» **Brief**:
Copy out exactly the lines from the first line of the material below through the line containing "of 2.17 eV.", and nothing beyond them.

+++++

an ML model of the study of a defect (r²SCAN, against HSE06's band edges) gives F_{S} in InZn₂CuS₄ in I4̄2m, tetragonal (remark: further charges may be stable) an E_form (mid-gap Fermi level, growth conditions favoring the defect) of 1.22 eV.

ML-r²SCAN+rVV10 with HSE06 band edges gives Si_{S} in AgRb₂CsS₂ in Pnnm, orthorhombic (at the chemical potential limit most favorable to the defect) (remark: further charges may be stable) a formation energy (E_F = E_g/2) of 4.60 eV.

ML-r²SCAN with HSE06 band edges gives Sb_{Sn} in SnGa₄S₇ in Pc, monoclinic (at the chemical potential limit most favorable to the defect) (remark: further charges may be stable) a formation energy (E_F = E_g/2) of 0.55 eV.

ML-r²SCAN+rVV10 with HSE06 band edges gives P on Te's site in MgCd3Te4 in P-43m (in the growth that favours it most) (remark: further charges may be stable) a formation energy (E_F = E_g/2) of 0.60 eV.

an ML model of the study of a defect (r²SCAN, against HSE06's band edges) gives Cuᵢ in ordered Hg₀.₇₅Cd₀.₂₅Se in Pmn2₁, orthorhombic (remark: further charges may be stable) an E_form (mid-gap Fermi level, growth conditions favoring the defect) of 0.04 eV.

ML-r²SCAN+rVV10 with HSE06 band edges predicts that I_{Te} in CdTe in F4̄3m, cubic (at the chemical potential limit most favorable to the defect) (remark: further charges may be stable) has a formation energy (E_F = E_g/2) of 0.07 eV.

ML-r²SCAN+rVV10 with HSE06 band edges predicts that Ru_{Mg} in MgTe in F4̄3m, cubic (at the chemical potential limit most favorable to the defect) (remark: further charges may be stable) has a formation energy (E_F = E_g/2) of 2.17 eV.

ML-r²SCAN+rVV10 with HSE06 band edges predicts that Li_{Mg} in ordered Mg₀.₂₅Hg₀.₂₅Cd₀.₅S in I4̄2m, tetragonal (at the chemical potential limit most favorable to the defect) (remark: further charges may be stable) has a formation energy (E_F = E_g/2) of 0.37 eV.

ML-r²SCAN with HSE06 band edges predicts that Ba vacancy in Ba4Si3O10 in Fmm2 (in the growth that favours it most) (remark: further charges may be stable) has a formation energy (E_F = E_g/2) of 0.18 eV.

an ML model of the study of a defect (r²SCAN+rVV10, against HSE06's band edges) gives Sb_{Se} in C₆H₄B₂N₂SeCl₆ in C2/c, monoclinic (remark: further charges may be stable) an E_form (mid-gap Fermi level, growth conditions favoring the defect) of 2.09 eV.

ML-r²SCAN+rVV10 with HSE06 band edges predicts that Na on Cu's site in NaCuS in Pnma (in the growth that favours it most) (remark: further charges may be stable) has a formation energy (E_F = E_g/2) of 0.65 eV.

ML-r²SCAN+rVV10 with HSE06 band edges gives Oᵢ in As₆Se₂SO₂₁ in Cmcm, orthorhombic (at the chemical potential limit most favorable to the defect) (remark: further charges may be stable) a formation energy (E_F = E_g/2) of 1.92 eV.

an ML model of the study of a defect (r²SCAN, against HSE06's band edges) predicts that V_{Na} in ordered NaTa₀.₅Nb₀.₅O₃ in R3, rhombohedral (remark: further charges may be stable) has an E_form (mid-gap Fermi level, growth conditions favoring the defect) of 0.58 eV.

ML-r²SCAN with HSE06 band edges predicts that Cl on O's site in MgGa2O4 in Fd-3m (in the growth that favours it most) (remark: further charges may be stable) has a formation energy (E_F = E_g/2) of 0.88 eV.

ML-r²SCAN+rVV10 with HSE06 band edges gives Cr_{Ni} in Ni₃Cs₂S₄ in P6₃/mmc, hexagonal (at the chemical potential limit most favorable to the defect) (remark: further charges may be stable) a formation energy (E_F = E_g/2) of 1.65 eV.

ML-r²SCAN+rVV10 with HSE06 band edges gives F_{Te} in NbCu₃Te₄ in P4̄3m, cubic (at the chemical potential limit most favorable to the defect) (remark: further charges may be stable) a formation energy (E_F = E_g/2) of 2.25 eV.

+++++

» **Final answer**:
an ML model of the study of a defect (r²SCAN, against HSE06's band edges) gives F_{S} in InZn₂CuS₄ in I4̄2m, tetragonal (remark: further charges may be stable) an E_form (mid-gap Fermi level, growth conditions favoring the defect) of 1.22 eV.

ML-r²SCAN+rVV10 with HSE06 band edges gives Si_{S} in AgRb₂CsS₂ in Pnnm, orthorhombic (at the chemical potential limit most favorable to the defect) (remark: further charges may be stable) a formation energy (E_F = E_g/2) of 4.60 eV.

ML-r²SCAN with HSE06 band edges gives Sb_{Sn} in SnGa₄S₇ in Pc, monoclinic (at the chemical potential limit most favorable to the defect) (remark: further charges may be stable) a formation energy (E_F = E_g/2) of 0.55 eV.

ML-r²SCAN+rVV10 with HSE06 band edges gives P on Te's site in MgCd3Te4 in P-43m (in the growth that favours it most) (remark: further charges may be stable) a formation energy (E_F = E_g/2) of 0.60 eV.

an ML model of the study of a defect (r²SCAN, against HSE06's band edges) gives Cuᵢ in ordered Hg₀.₇₅Cd₀.₂₅Se in Pmn2₁, orthorhombic (remark: further charges may be stable) an E_form (mid-gap Fermi level, growth conditions favoring the defect) of 0.04 eV.

ML-r²SCAN+rVV10 with HSE06 band edges predicts that I_{Te} in CdTe in F4̄3m, cubic (at the chemical potential limit most favorable to the defect) (remark: further charges may be stable) has a formation energy (E_F = E_g/2) of 0.07 eV.

ML-r²SCAN+rVV10 with HSE06 band edges predicts that Ru_{Mg} in MgTe in F4̄3m, cubic (at the chemical potential limit most favorable to the defect) (remark: further charges may be stable) has a formation energy (E_F = E_g/2) of 2.17 eV.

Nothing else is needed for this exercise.